• **Your task**: Tell how many lines of the data include the word "type". Nothing but the number belongs in the answer.

+++ Source material

Simulation summary

Cs2KSbBr6 (Fm-3m), (210) surface | r2SCAN+rVV10 (remark: perhaps lowered by a distortion) | surface energy: 0.22 J/m²
NiTeO4 (101) (P21/c), atoms: as cut | HSE06, as a correction to r2SCAN+U+rVV10 | ionisation energy by HSE06: 8.53 eV | electron affinity by HSE06: 5.83 eV
Y2Cu2Zn (112) (Immm) | r2SCAN+rVV10 | surface energy: 1.37 J/m²
Sc2Se5O13 (P-1) | DFT (r2SCAN) | net magnetic moment: 0.00 μB per atom
AuIn3O6 (P-1) | hybrid DFT (HSE06) | net magnetic moment: 0.00 μB per atom
Mg3V2O8 (Cmce) | DFT (r2SCAN) | formation energy: -2.84 eV per atom
Ti3WC4 (I4/mmm) | DFT (r2SCAN) (remark: 100% if the elements aren't told apart) | share of the equilibrium shape on its main form of face: 67 %
Zr2Se2S (C2/m) | DFT (r2SCAN) | shear modulus: 44 GPa | Young's modulus: 111 GPa
Hg2GeSe4 (I-4), gap: HSE06, wavelength: 589, thickness: 500 | r2SCAN+rVV10 | calculated Kane energy of the transition across the least direct gap: 5.39 eV
AgZnInTe3 (C2221) | DFT (r2SCAN) | volume: 32.1 Å³ per atom
Cu7AuP16 (P1) | DFT (r2SCAN) | electronic permittivity by r2SCAN: 14.95
SrGa2As2 (P2/m) | r2SCAN+rVV10 | calculated band gap: 0.59 eV
Ba2HfO4 (I4/mmm) | DFT (r2SCAN) | depth of the self-trapped hole's level: 1.42 eV | hole self-trapping energy: 0.452 eV
PbSnTeSe (R3m) | HSEsol | volume: 29.7 Å³ per atom
Ni8Ge (I4/mmm) | DFT (r2SCAN) | bulk modulus: 212 GPa
Th5Ge4Se (Immm) | r2SCAN+rVV10 | net magnetic moment: 0.00 μB per atom
Sr16MnV7O32 (Pmmm) | r2SCAN+U | formation energy: -2.98 eV per atom
ordered Mg0.25Cd0.75Se (P-43m) | r2SCAN+rVV10 | shear modulus: 15 GPa | Young's modulus: 41 GPa
Ag8IrV7F48 (P-1) | DFT (r2SCAN) | shear modulus: 8 GPa | Young's modulus: 20 GPa
6H-Ba3InRu2O9 | DFT (r2SCAN) | largest atomic moment: 1.37 μB | magnetisation: 0.00 T | lead of parallel spins over the best other order: -10 meV per magnetic atom
Ga4Bi3As (P-43m), (211) surface | r2SCAN+rVV10 | surface energy: 0.67 J/m²
Pd8Pt7RuF48 (R-3) | r2SCAN0 (remark: the magnetic order is undecided) | largest atomic moment: 1.52 μB | magnetisation: 0.25 T
Co5Al6 (Immm), (011) surface, no spin | DFT (PBEsol) | work function: 4.08 eV
ordered Mg0.25Zn0.75Te (P-43m) | r2SCAN+rVV10 | density: 5.15 g/cm³ | energy above competing phases: 17 meV/atom | cohesive energy: 2.73 eV/atom
Ba6La2Al4O15 (Cc) | a fit to the RPA's screening (on r2SCAN's bands) | inverse range of the screening: 1.37 Å⁻¹
Sr2Rh3Zn (R-3m), (10-11) surface, slab: large | DFT (r2SCAN) | adsorption energy of S by r2SCAN: -2.845 eV
Ag13In2 (P-1) | DFT (r2SCAN) | shear modulus: 26 GPa | Young's modulus: 73 GPa
SrBe3O4 (P-62c) | hybrid DFT (HSE06) | calculated least direct gap: 5.73 eV
NiAs-type RhBi (P63/mmc) | r2SCAN+rVV10 | bulk modulus: 135 GPa
Mg2CdS3 (Fdd2) | the study of doping limits (r2SCAN, against HSE06's band edges) | n-type doping limit below the conduction-band bottom: -0.23 eV | p-type doping limit above the valence-band top: 0.39 eV
CoGa7Si8O28 (10-1) (P1) | DFT (r2SCAN) (remark: may be polar) | surface energy: 1.30 J/m²
Nd2RhGe3 (Pmm2) | r2SCAN+rVV10 | formation energy: -0.89 eV per atom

++++++

• **Result**: 2